Whenever a line below mentions the word "Lattice", that line should be copied.

(Beginning of DATA EXCERPTS)

Relaxed structures: Fm-3m Al(111) on Fm-3m K2S(111)

13 cells of Al(111) on 4 of K2S(111), with [13-4] along [10-1]; the film is strained by +2.7% and +2.7% in the plane and −2.0% along its normal. The learned potential PET-MAD placed the film on the substrate, for up to three pairs of terminations. DFT then relaxed up to 6 Å on each side of the interface, with the rest of the substrate held and the rest of the film rigid, and the same atoms of each slab alone.

The interface (Al78K40S20), relaxed in r2SCAN+rVV10:
138
Lattice="10.4163 0 0 -5.2082 9.0208 0 0 0 48" pbc="T T F"
K 2.608 1.509 7.055
K 7.816 1.509 7.055
K 0.003 6.019 7.055
K 5.212 6.019 7.055
S 0.006 3.012 8.106
S 5.214 3.012 8.106
S -2.598 7.523 8.106
S 2.61 7.523 8.106
K 0.011 0.009 9.187
K 5.219 0.009 9.187
K -2.593 4.52 9.187
K 2.615 4.52 9.187
K -0.004 3.005 11.307
K 5.204 3.005 11.307
K -2.608 7.516 11.307
K 2.6 7.516 11.307
S 0 0 12.349
S 5.208 0 12.349
S -2.604 4.51 12.349
S 2.604 4.51 12.349
K 2.604 1.503 13.412
K 7.812 1.503 13.412
K 0 6.014 13.412
K 5.208 6.014 13.412
K 0 0 15.538
K 5.208 0 15.538
K -2.604 4.51 15.538
K 2.604 4.51 15.538
S 2.604 1.503 16.602
S 7.812 1.503 16.602
S 0 6.014 16.602
S 5.208 6.014 16.602
K 0 3.007 17.665
K 5.208 3.007 17.665
K -2.604 7.517 17.665
K 2.604 7.517 17.665
K 2.604 1.503 19.791
K 7.812 1.503 19.791
K 0 6.014 19.791
K 5.208 6.014 19.791
S 0 3.007 20.854
S 5.208 3.007 20.854
S -2.604 7.517 20.854
S 2.604 7.517 20.854
K -0.001 0.001 21.934
K -2.603 4.51 21.926
K 2.606 4.511 21.933
K 0.001 9.019 21.932
K 0.005 2.999 24.073
K 5.215 2.995 24.069
K -2.601 7.507 24.071
K 2.61 7.506 24.079
S 2.617 4.498 25.142
S 7.817 4.501 25.123
S -5.205 9.019 25.147
S 0.001 9.004 25.139
K 2.612 1.494 26.21
K 7.808 1.498 26.21
K 0.001 5.996 26.21
K 5.22 6.007 26.212
Al -0.219 0.733 29.529
Al 3.385 4.207 29.535
Al -0.617 8.371 29.538
Al 7.387 0.036 29.621
Al 5.39 2.121 29.58
Al 8.204 2.825 29.623
Al 0.583 3.515 29.58
Al 6.194 4.888 29.613
Al -1.433 5.594 29.61
Al 1.39 6.284 29.627
Al 4.187 6.988 29.628
Al -3.427 7.674 29.585
Al 2.585 1.427 29.678
Al 1.372 0.264 31.904
Al 4.203 0.956 31.905
Al 6.994 1.661 31.905
Al -0.608 2.343 31.893
Al 2.188 3.06 31.903
Al 4.983 3.736 31.892
Al 7.796 4.435 31.911
Al 0.181 5.125 31.905
Al 2.994 5.815 31.902
Al 5.796 6.512 31.907
Al -1.816 7.217 31.892
Al 0.978 7.902 31.902
Al 3.793 8.604 31.902
Al 5.79 0.513 34.138
Al 8.594 1.207 34.138
Al 0.982 1.9 34.138
Al 3.787 2.594 34.138
Al 6.591 3.288 34.138
Al -1.021 3.982 34.138
Al 1.783 4.676 34.138
Al 4.588 5.37 34.138
Al -3.024 6.064 34.138
Al -0.22 6.758 34.138
Al 2.585 7.452 34.138
Al 5.389 8.146 34.138
Al -2.223 8.84 34.138
Al 7.392 0.05 36.389
Al -0.22 0.744 36.389
Al 2.585 1.438 36.389
Al 5.389 2.132 36.389
Al 8.193 2.826 36.389
Al 0.581 3.52 36.389
Al 3.386 4.213 36.389
Al 6.19 4.907 36.389
Al -1.422 5.601 36.389
Al 1.383 6.295 36.389
Al 4.187 6.989 36.389
Al -3.425 7.683 36.389
Al -0.62 8.377 36.389
Al 1.386 0.278 38.636
Al 4.19 0.972 38.636
Al 6.994 1.666 38.636
Al -0.618 2.36 38.636
Al 2.187 3.054 38.636
Al 4.991 3.748 38.636
Al 7.796 4.442 38.636
Al 0.184 5.136 38.636
Al 2.988 5.829 38.636
Al 5.792 6.523 38.636
Al -1.82 7.217 38.636
Al 0.985 7.911 38.636
Al 3.789 8.605 38.636
Al 5.79 0.504 40.917
Al 8.594 1.198 40.917
Al 0.982 1.891 40.917
Al 3.786 2.585 40.917
Al 6.591 3.279 40.917
Al -1.021 3.973 40.917
Al 1.783 4.667 40.917
Al 4.588 5.361 40.917
Al -3.024 6.055 40.917
Al -0.22 6.749 40.917
Al 2.585 7.443 40.917
Al 5.389 8.137 40.917
Al -2.223 8.831 40.917

The strained slab of Fm-3m Al(111) alone (Al78), relaxed in r2SCAN+rVV10:
78
Lattice="10.4163 0 0 -5.2082 9.0208 0 0 0 25.6" pbc="T T F"
Al 7.392 0.034 7.138
Al -0.22 0.728 7.138
Al 2.584 1.422 7.138
Al 5.389 2.116 7.138
Al 8.193 2.81 7.138
Al 0.581 3.503 7.138
Al 3.386 4.197 7.138
Al 6.19 4.891 7.138
Al -1.422 5.585 7.138
Al 1.382 6.279 7.138
Al 4.187 6.973 7.138
Al -3.425 7.667 7.138
Al -0.621 8.361 7.138
Al 1.386 0.262 9.439
Al 4.19 0.956 9.439
Al 6.994 1.65 9.439
Al -0.618 2.344 9.439
Al 2.187 3.038 9.439
Al 4.991 3.732 9.439
Al 7.796 4.426 9.439
Al 0.184 5.12 9.439
Al 2.988 5.814 9.439
Al 5.793 6.508 9.439
Al -1.819 7.201 9.439
Al 0.985 7.895 9.439
Al 3.789 8.589 9.439
Al 5.79 0.502 11.675
Al 8.594 1.196 11.675
Al 0.982 1.889 11.675
Al 3.787 2.583 11.675
Al 6.591 3.277 11.675
Al -1.021 3.971 11.675
Al 1.784 4.665 11.675
Al 4.588 5.359 11.675
Al -3.024 6.053 11.675
Al -0.22 6.747 11.675
Al 2.585 7.441 11.675
Al 5.389 8.135 11.675
Al -2.223 8.829 11.675
Al 7.392 0.039 13.926
Al -0.22 0.733 13.926
Al 2.585 1.427 13.926
Al 5.389 2.121 13.926
Al 8.194 2.815 13.926
Al 0.582 3.509 13.926
Al 3.386 4.202 13.926
Al 6.191 4.896 13.926
Al -1.421 5.59 13.926
Al 1.383 6.284 13.926
Al 4.187 6.978 13.926
Al -3.425 7.672 13.926
Al -0.62 8.366 13.926
Al 1.386 0.267 16.173
Al 4.19 0.961 16.173
Al 6.995 1.655 16.173
Al -0.617 2.349 16.173
Al 2.187 3.043 16.173
Al 4.991 3.737 16.173
Al 7.796 4.431 16.173
Al 0.184 5.124 16.173
Al 2.988 5.818 16.173
Al 5.793 6.512 16.173
Al -1.819 7.206 16.173
Al 0.985 7.9 16.173
Al 3.79 8.594 16.173
Al 5.79 0.493 18.454
Al 8.594 1.187 18.454
Al 0.982 1.88 18.454
Al 3.787 2.574 18.454
Al 6.591 3.268 18.454
Al -1.021 3.962 18.454
Al 1.784 4.656 18.454
Al 4.588 5.35 18.454
Al -3.024 6.044 18.454
Al -0.219 6.738 18.454
Al 2.585 7.432 18.454
Al 5.389 8.126 18.454
Al -2.223 8.819 18.454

(End of DATA EXCERPTS)

- _TASK RESPONSE_
Lattice="10.4163 0 0 -5.2082 9.0208 0 0 0 48" pbc="T T F"
Lattice="10.4163 0 0 -5.2082 9.0208 0 0 0 25.6" pbc="T T F"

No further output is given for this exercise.